■ Exercise goal: Each line from the start of the entries through the line that contains "Na₂HgSnS₄, 2.4 26.1 990 27" should be output exactly, please.

★ ★ ★ ★ ★

Neural-network predictions for real and hypothetical materials (not calculations):

With ML-HSE06 hybrid DFT, we obtain for a Na₃Cd₂SbO₆(011) slab (Fddd) (from the bulk band edges) an ionisation energy of 5.6 eV.

With ML-HSE06 hybrid DFT, we obtain for a MgC₄N₆(001) slab (Pnma) (from the bulk band edges) an ionisation energy of 8.0 eV.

Estimates, from a fitted model

Columns: ML-estimated band-gap energy [eV]; ML-estimated volume per atom [Å³]; ML-estimated melting temperature T_m [K]; ML-estimated bulk modulus K [GPa]
P5Ge3S, 1.7 21.4 926 28
RbKI2, 5.7 47.0 861 11
Al₀.₆₄B₀.₃₆N, 5.9 9.16 1987 230
CsPb₂Cl₁.₁₉Br₃.₈₁, 3.8 33.1 722 14
BaCa0.86Sr1.14NiO5, 1.3 14.20 1697 100
Na₂HgSnS₄, 2.4 26.1 990 27
Li₀.₀₀₉₂Na₀.₀₀₀₈Bi₂Te₂Se, 0.27 32.3 874 39
orthorhombic La₄Fe(AsS₅)₂ (#57), 1.3 22.7 1442 60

formula & space group & theory & phonon-limited resistivity at 300 K [μΩ cm] \\
\hline
ZrMoC2 & R-3m & ML-PBEsol & 48 \\
MgGa$_{7}$ & Fm$\bar{3}$m & ML-r²SCAN & 9.8 \\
formula	space group	case	theory	formation energy [eV]
ScFe5Bi3W intermetallic	C2/c	neutral W-site vacancy (V(W)), W-rich	ML-r²SCAN	0.83
TiMoN2	Imm2	neutral N vacancy, N-rich	ML-r²SCAN	3.09
silver mercury sulfide Ag2HgS2	P43212	neutral S-site vacancy (V(S)), S-rich	ML-r²SCAN	1.17
ScCuZr2 intermetallic	Cmcm	neutral Cu-site vacancy (V(Cu)), Cu-rich	ML-r²SCAN	1.40
Mg3Cr2Ir18 intermetallic	Cm	neutral Cr-site vacancy (V(Cr)), Cr-rich	ML-r²SCAN	2.49
chromium carbide Cr2C	P-31m	neutral Cr-site vacancy (V(Cr)), Cr-rich	ML-r²SCAN	2.15
Tm2Nb2GeSn	P4mm	neutral Tm-site vacancy (V(Tm)), Tm-rich	ML-r²SCAN	3.39
sodium hafnium nitride NaHf3N4	Cmmm	neutral N-site vacancy (V(N)), N-rich	ML-r²SCAN	4.11
NaNb9C6S6	P31m	neutral S vacancy, S-rich	ML-r²SCAN	2.66
Pr3Pt8Ga3 intermetallic	Immm	neutral Pt-site vacancy (V(Pt)), Pt-rich	ML-r²SCAN	1.32
Mg4CuHgTe3Se3	Cc	neutral Hg-site vacancy (V(Hg)), Hg-rich	ML-r2SCAN+rVV10	1.84
HfB2Si2	I4/mmm	neutral B vacancy, B-rich	ML-r²SCAN	0.17
barium yttrium sulfide Ba2Y2S5	Pmc21	neutral S-site vacancy (V(S)), S-rich	ML-r2SCAN+rVV10	4.42
thallium silver neptunium sulfide TlAgNpS3	Cmcm	neutral S-site vacancy (V(S)), S-rich	ML-r2SCAN+rVV10	2.47
cadmium tin fluoride CdSnF6	P42/n	neutral Cd-site vacancy (V(Cd)), Cd-rich	ML-r²SCAN	10.93
gallium hafnium tantalum nitride Ga2HfTaN5	Pmn21	neutral N-site vacancy (V(N)), N-rich	ML-r2SCANh	2.56
silver scandium oxide AgScO3	P1	neutral Ag-site vacancy (V(Ag)), Ag-rich	ML-r2SCAN+U	2.56
La3Ga4Sn2Rh3 intermetallic	P4/n	neutral La-site vacancy (V(La)), La-rich	ML-r²SCAN	3.81
RaTaTe2O7	Ama2	neutral Te-site vacancy (V(Te)), Te-rich	ML-r²SCAN	0.84
strontium magnesium bismuth iodide Sr15MgBi8I8	Pc	neutral I-site vacancy (V(I)), I-rich	ML-r2SCAN+rVV10	3.77
samarium nitride SmN	P63mc	neutral N-site vacancy (V(N)), N-rich	ML-r²SCAN	3.56
cesium magnesium chromium fluoride CsMgCrF6	Imma	neutral Cr-site vacancy (V(Cr)), Cr-rich	ML-r2SCAN+U	10.90
RuReSiO8	C2221	neutral O-site vacancy (V(O)), O-rich	ML-r²SCAN	1.81
HgZnSiSe4	I-4	neutral Hg-site vacancy (V(Hg)), Hg-rich	ML-r²SCAN	2.39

H10C11Br3N2 [P-1, #2]; ML-r2SCAN+rVV10; net magnetization 0.001 Bohr magnetons per atom
Cs4Sn2Ge2Te3S3 [C2/c, #15]; ML-r2SCAN+rVV10 shifted to the HSE06 gap; theoretical maximum power conversion efficiency of a 0.5 μm thick solar cell from direct absorption 21.1 %
Y-Zr-Cu compound YZr3Cu8 [R3m, #160]; ML-r²SCAN; luminous transmittance of a 10 nm thick film 28.6 %
BaTl2F8 (barium thallium fluoride) [I422, #97]; ML-r²SCAN; frequency of the highest polar LO mode 486 cm-1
Machine-learning estimates for materials that may not exist (not first-principles results):

InₓAl₁₋ₓAs (x = 0.5)/InₓAl₁₋ₓAs (x = 0.625) heterostructure, coherently strained to (110)-oriented GaAs / ML-HSE06 + SOC (remark: this method failed a lab check) / VBO (In₀.₅Al₀.₅As relative to In₀.₆₂₅Al₀.₃₇₅As): -0.14 eV
N₃O₆P₄Rb [P6/mmm] / ML-r2SCAN / effective hole mass: 2.02 m_e
SnC₂NH₈I₂Br [P1] / ML-r2SCAN / bulk elastic modulus: 8.8 GPa
Co₉Fe₇Pt₁₄ [Pnnm] / ML-r²SCAN+rVV10 / modulus of rigidity (G): 93 GPa
film of PtGe₂(110) on Zn₂SnO₄(010) [spinel (110)] / ML-r²SCAN+rVV10 (remark: this method failed a lab check) / work of separation (WoS): 1.79 J m-2
Li₂PbSSe₃Sn [Cm] / ML-r²SCAN+rVV10 / electron band mass: 0.42 m_e
Bi₂Mg₂O₃Se₂ [I4/mmm], (105) surface / ML-r2SCAN / VBM depth below vacuum: 4.85 eV
GaK₆Na₃Sb₄ [P6₃/mmc], barium substituting for sodium, in the growth environment that most promotes this defect / ML-r²SCAN+rVV10 with HSE06 band edges (remark: further charges may be stable) / formation energy for E_F in the middle of the band gap: 0.47 eV
Hf₂Te₁₁ [C2/m], (201̄) surface / ML-r2SCAN / E_vac − E_F: 4.76 eV
InGa3As3P [Pmn21], interstitial O / an ML model of the study of a defect (r²SCAN+rVV10, against HSE06's band edges) (remark: further charges may be stable) / defect formation energy at mid-gap under the most favorable growth conditions: 1.79 eV
B₂Ti [P6/mmm] / ML-PBEsol / intrinsic resistivity at 300 K: 5.9 μΩ cm
BiNi₃O₆ [Pnma] / ML-HSE06 / predicted band gap: 0.17 eV
film of PtAs₂(100) on MgGeP₂(001), coincidence cell 2 / ML-r²SCAN+rVV10 (remark: this method failed a lab check) / work of separation (WoS): 1.73 J m-2
Mg₂O₆VZr [P2₁/c] / ML-r²SCAN+U (remark: without LO-TO splitting) / highest phonon wavenumber at q = 0 (without LO–TO splitting): 777 cm^-1
monolayer WS₂ supported on Hf(0001) / ML-r²SCAN+rVV10 / W_ad (unrelaxed): 2.57 J m-2
film of MoC(101̄0) on Ag(111) / ML-r²SCAN+rVV10 (remark: this method failed a lab check) / work of separation (WoS): 2.43 J m-2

According to ML-DFT-r2SCAN, ScRuRh (space group Pnma, orthorhombic) has a crystal density of 8.66 g/cm3.
At the ML-r2SCAN+rVV10 level, Ni2CSe3 (space group P1, triclinic) shows a crystal density of 6.11 g/cm3.
According to ML-DFT-r2SCAN, Sr4Ca2Ge8As4Pd9 (space group P-62m, hexagonal) has a crystal density of 6.80 g/cm3.
According to ML-DFT-r2SCAN, ZrBe13 (space group Fm-3c) has a crystal density of 2.77 g/cm3.
According to ML-DFT-r2SCAN, NaBa4Y2B8O18ICl2 (space group P42nm, tetragonal) has a crystal density of 4.07 g/cm3.
At the ML-r2SCAN+rVV10 level, As3NiGeSe7 (space group P63, hexagonal) shows a crystal density of 5.16 g/cm3.
At the ML-DFT-r2SCAN level, La2MnNb6Cr3B8P16 (space group P-1, triclinic) shows a crystal density of 5.31 g/cm3.
At the ML-r2SCAN+U level, Y3CeO6 (space group R-3, rhombohedral) shows a crystal density of 5.28 g/cm3.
Crystal & Space group & Case & Method & ΔEf [eV] \\
\hline
InAsN₂ & I-42d, no. 122 & neutral indium vacancy (V_In), In-rich regime & ML-DFT (r2SCAN) & 2.12 \\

At the ML-r2SCAN+U level, a neutral barium monovacancy (V<sub>Ba</sub>) in barium magnesium tungstate (space group Fm-3m) (Ba-rich) shows a defect formation energy of 10.13 eV. At the ML-DFT (r2SCAN) level, a single aluminum impurity atom in vanadium (space group Pm-3n) shows a solution energy relative to the elemental solute of -0.69 eV. At the ML-DFT (r2SCAN) level, the (010) surface of Bi3NO7 (space group C2221) shows a valence band maximum below the vacuum level of 5.64 eV. At the ML-RPBE level, Ga<sub>4</sub>Ti<sub>3</sub>(10-11) (space group R-3) shows a RPBE ΔE<sub>ads</sub>(*H) of -0.41 eV. According to ML-r2SCAN+rVV10 with HSE06 band edges, La on Sr's site in SrCa2Se3 (space group P-3m1) (remark: further charges may be stable) has a charge-state transition level (0/+) referenced to the VBM of 2.89 eV. According to ML-r2SCAN+rVV10, a-Zr<sub>10</sub>Se<sub>47</sub>As<sub>43</sub> (remark: a learned potential made the glass) has a material density of 4.58 g cm⁻³. At the ML-hybrid DFT (HSE06) level, BO<sub>6</sub>SbTe (space group P31c) shows an ε<sub>inf</sub> of 3.70. At the ML-r2SCAN+rVV10 level, bcc W (100) grown on tetragonal Cu<sub>2</sub>ZnSiTe<sub>4</sub> (001) (remark: this method failed a lab check) shows an ideal work of separation of 2.88 J m⁻². At the ML-r2SCAN+rVV10 level, amorphous 46Ta<sub>2</sub>O<sub>5</sub>-43.8ZnO-10.2CaO (mol%) (remark: a learned potential made the glass) shows a Young's modulus of 92 GPa. At the ML-r2SCAN+rVV10 level, Pt(111) on N-ended TaN(11−21) (ε-TaN structure) (remark: this method failed a lab check) shows an ideal work of separation of 3.32 J m⁻². According to ML-DFT (r2SCAN), CeO<sub>48</sub>PdSn<sub>16</sub>Zr<sub>6</sub>(01-11) (space group P3) has a surface energy of 1.34 J m⁻². According to ML-DFT (r2SCAN), the amorphous Al<sub>2</sub>O<sub>3</sub>/crystalline ZrWC<sub>2</sub> interface (remark: a learned potential made the glass) has an unrelaxed work of separation of 1.43 J m⁻². According to ML-DFT (r2SCAN), a NbAl<sub>3</sub>/Cd<sub>2</sub>SeTe (001) Schottky junction has an energy per unit interface area of 1.10 J m⁻². At the ML-DFT (r2SCAN) level, a single antimony impurity atom in fcc rhodium shows a solution energy relative to the elemental solute of -0.50 eV. At the ML-r2SCAN+rVV10 level, chalcopyrite MgGeAs<sub>2</sub> (001) grown on tetragonal Bi<sub>2</sub>O<sub>2</sub>Te (103) (remark: this method failed a lab check) shows an ideal work of separation of 1.10 J m⁻². At the ML-DFT (r2SCAN) level, the (01-11) surface of K2NaCl3 (space group P-3m1) shows a valence band maximum below the vacuum level of 6.42 eV.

- C5H9N5S (space group No. 4), H_i center: ML-r2SCAN with HSE06 band edges (remark: further charges may be stable) transition level above valence band (+1/0) 2.00 eV
- Lu5AlS9 (space group No. 2), Cl_S center: ML-HSE06 (remark: further charges may be stable) transition level above valence band (+1/0) 2.81 eV
- CaGa2O4 (space group No. 33), Mn_Ga center: ML-HSE06 (remark: further charges may be stable) transition level above valence band (+1/0) 2.09 eV
- BeCdSi2As4 (space group I-4), As vacancy: ML-r2SCAN with HSE06 band edges (remark: further charges may be stable) transition level above valence band (+1/0) 0.40 eV
- Ca3Al2P4 (space group No. 15), Si_Al center: ML-DD-RSH-CAM (remark: further charges may be stable) transition level above valence band (+1/0) 1.90 eV
- Ba4Ta2O9 (space group No. 176), N_O center: ML-r2SCAN with HSE06 band edges (remark: further charges may be stable) transition level above valence band (+1/0) 1.68 eV
- CuGeAsS (space group R3m), interstitial Li: ML-r2SCAN with HSE06 band edges (remark: further charges may be stable) transition level above valence band (+1/0) 0.35 eV
- CaAl2S4 (space group Fddd), S on Al's site: ML-HSE06 (remark: further charges may be stable) transition level above valence band (+1/0) 1.52 eV
- KNb3O8 (space group No. 63), Cr_Nb center: ML-r2SCAN with HSE06 band edges (remark: further charges may be stable) transition level above valence band (+1/0) 1.83 eV
- Y2S3 (space group No. 164), Cl_S center: ML-r2SCAN with HSE06 band edges (remark: further charges may be stable) transition level above valence band (+1/0) 2.95 eV
- Te (space group No. 152), Sb_Te center: ML-r2SCAN+rVV10 with HSE06 band edges (remark: further charges may be stable) transition level above valence band (+1/0) 0.04 eV
- Mg5ZnO6 (space group No. 12), Al_Mg center: ML-r2SCAN with HSE06 band edges (remark: further charges may be stable) transition level above valence band (+1/0) 5.53 eV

★ ★ ★ ★ ★

■ Reply to the exercise:
Neural-network predictions for real and hypothetical materials (not calculations):

With ML-HSE06 hybrid DFT, we obtain for a Na₃Cd₂SbO₆(011) slab (Fddd) (from the bulk band edges) an ionisation energy of 5.6 eV.

With ML-HSE06 hybrid DFT, we obtain for a MgC₄N₆(001) slab (Pnma) (from the bulk band edges) an ionisation energy of 8.0 eV.

Estimates, from a fitted model

Columns: ML-estimated band-gap energy [eV]; ML-estimated volume per atom [Å³]; ML-estimated melting temperature T_m [K]; ML-estimated bulk modulus K [GPa]
P5Ge3S, 1.7 21.4 926 28
RbKI2, 5.7 47.0 861 11
Al₀.₆₄B₀.₃₆N, 5.9 9.16 1987 230
CsPb₂Cl₁.₁₉Br₃.₈₁, 3.8 33.1 722 14
BaCa0.86Sr1.14NiO5, 1.3 14.20 1697 100
Na₂HgSnS₄, 2.4 26.1 990 27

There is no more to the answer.